- **Exercise**
Write out every line below that contains "doping".

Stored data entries
☆ ☆ ☆ ☆ ☆

Calculated properties

monoclinic (P21/c) ZrO2 with Ce on 12.5% of the cation sites, with the dopants filling adjacent cation planes in turn, normal to the polar phase's c axis (stress-free, Zr28Ce4O64 cell) was studied in r²SCAN+rVV10, where its effective coordination number of cerium equals 6.8, its mean bond length around Ce equals 2.260 Å, its effective coordination number of zirconium equals 6.7, its mean bond length around Zr equals 2.148 Å, its effective coordination number of oxygen equals 3.4 and its mean bond length around O equals 2.159 Å.
Within r²SCAN+rVV10, tetragonal (P42/nmc) ZrO2 with Ce on 25% of the cation sites (stress-free, one quasi-random Zr24Ce8O64 cell) is found to have an effective coordination number of cerium of 7.7, a mean bond length around Ce of 2.306 Å, an effective coordination number of zirconium of 6.7, a mean bond length around Zr of 2.164 Å, an effective coordination number of oxygen of 3.4 and a mean bond length around O of 2.196 Å.
cerium-doped tetragonal-phase HfO2 (P42/nmc), doping level 3.12% of cation sites (σ = 0, single SQS configuration, Hf31CeO64) was studied in r²SCAN+rVV10, where its effective coordination number of cerium equals 7.6, its mean bond length around Ce equals 2.286 Å, its effective coordination number of hafnium equals 6.6, its mean bond length around Hf equals 2.140 Å, its effective coordination number of oxygen equals 3.3 and its mean bond length around O equals 2.144 Å.
monoclinic ZrO2 in P21/c symmetry with an Ce fraction of 6.25% on the cation sites, dopants occupying neighbouring cation planes in turn, the planes normal to c of the polar phase (Zr30Ce2O64 supercell, cell shape and volume relaxed to zero stress) was studied in r²SCAN+rVV10, where its effective coordination number of cerium equals 6.8, its mean bond length around Ce equals 2.253 Å, its effective coordination number of zirconium equals 6.7, its mean bond length around Zr equals 2.146 Å, its effective coordination number of oxygen equals 3.4 and its mean bond length around O equals 2.151 Å.
polar orthorhombic (Pca21) HfO2 with Ce on 12.5% of the cation sites ((111) film at -2% biaxial strain, one quasi-random Hf28Ce4O64 cell) was studied in r²SCAN+rVV10, where its effective coordination number of cerium equals 6.8, its mean bond length around Ce equals 2.256 Å, its effective coordination number of hafnium equals 6.8, its mean bond length around Hf equals 2.122 Å, its effective coordination number of oxygen equals 3.4 and its mean bond length around O equals 2.133 Å.
Within r²SCAN+rVV10, cerium-doped HfO2, monoclinic P21/c polymorph, 12.5% cation-site doping (σ = 0, single SQS configuration, Hf28Ce4O64) is found to have an effective coordination number of cerium of 6.7, a mean bond length around Ce of 2.252 Å, an effective coordination number of hafnium of 6.7, a mean bond length around Hf of 2.132 Å, an effective coordination number of oxygen of 3.4 and a mean bond length around O of 2.144 Å.
Within r²SCAN+rVV10, tetragonal (P42/nmc) Hf0.5Zr0.5O2 with Ce on 25% of the cation sites (stress-free, one quasi-random Hf12Zr12Ce8O64 cell) is found to have an effective coordination number of cerium of 7.6, a mean bond length around Ce of 2.309 Å, an effective coordination number of hafnium of 6.5, a mean bond length around Hf of 2.142 Å, an effective coordination number of zirconium of 6.5 and a mean bond length around Zr of 2.155 Å.
polar orthorhombic (Pca21) Hf0.5Zr0.5O2 with Ce on 6.25% of the cation sites ((111) film, 0% biaxial strain, one Hf15Zr15Ce2O64 SQS) was studied in r²SCAN+rVV10, where its effective coordination number of cerium equals 6.7, its mean bond length around Ce equals 2.264 Å, its effective coordination number of hafnium equals 6.8, its mean bond length around Hf equals 2.136 Å, its effective coordination number of zirconium equals 6.7 and its mean bond length around Zr equals 2.148 Å.
Within r²SCAN+rVV10, cerium-doped o-HfO2 (Pbcn), dopant content 6.25% of cation sites (Hf30Ce2O64 SQS supercell, one configuration, matched to the polar phase's (111) plane at +2% biaxial strain, own lowest-energy orientation) is found to have an effective coordination number of cerium of 6.1, a mean bond length around Ce of 2.256 Å, an effective coordination number of hafnium of 5.9, a mean bond length around Hf of 2.093 Å, an effective coordination number of oxygen of 2.9 and a mean bond length around O of 2.100 Å.
Within r²SCAN+rVV10, antipolar orthorhombic (Pbca) Hf0.5Zr0.5O2 with Y on 12.5% of the cation sites, Ce on 6.25% of the cation sites and compensating vacancies on 3.12% of the O sites (stress-free, one quasi-random Hf13Zr13Y4Ce2O62 cell) is found to have an effective coordination number of cerium of 6.4, a mean bond length around Ce of 2.274 Å, an effective coordination number of oxygen of 3.4 and a mean bond length around O of 2.155 Å.
Within r²SCAN+rVV10, polar orthorhombic (Pca21) ZrO2 with Ce on 3.12% of the cation sites (stress-free, one quasi-random Zr31CeO64 cell) is found to have an effective coordination number of cerium of 6.7, a mean bond length around Ce of 2.261 Å, an effective coordination number of zirconium of 6.8, a mean bond length around Zr of 2.148 Å, an effective coordination number of oxygen of 3.4 and a mean bond length around O of 2.149 Å.
antipolar orthorhombic (Pbca) Hf0.5Zr0.5O2 with Ce on 6.25% of the cation sites (stress-free, one quasi-random Hf15Zr15Ce2O64 cell) was studied in r²SCAN+rVV10, where its effective coordination number of cerium equals 6.8, its mean bond length around Ce equals 2.263 Å, its effective coordination number of hafnium equals 6.9, its mean bond length around Hf equals 2.138 Å, its effective coordination number of zirconium equals 6.8 and its mean bond length around Zr equals 2.151 Å.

☆ ☆ ☆ ☆ ☆

- **Solution to this problem**
cerium-doped tetragonal-phase HfO2 (P42/nmc), doping level 3.12% of cation sites (σ = 0, single SQS configuration, Hf31CeO64) was studied in r²SCAN+rVV10, where its effective coordination number of cerium equals 7.6, its mean bond length around Ce equals 2.286 Å, its effective coordination number of hafnium equals 6.6, its mean bond length around Hf equals 2.140 Å, its effective coordination number of oxygen equals 3.3 and its mean bond length around O equals 2.144 Å.
Within r²SCAN+rVV10, cerium-doped HfO2, monoclinic P21/c polymorph, 12.5% cation-site doping (σ = 0, single SQS configuration, Hf28Ce4O64) is found to have an effective coordination number of cerium of 6.7, a mean bond length around Ce of 2.252 Å, an effective coordination number of hafnium of 6.7, a mean bond length around Hf of 2.132 Å, an effective coordination number of oxygen of 3.4 and a mean bond length around O of 2.144 Å.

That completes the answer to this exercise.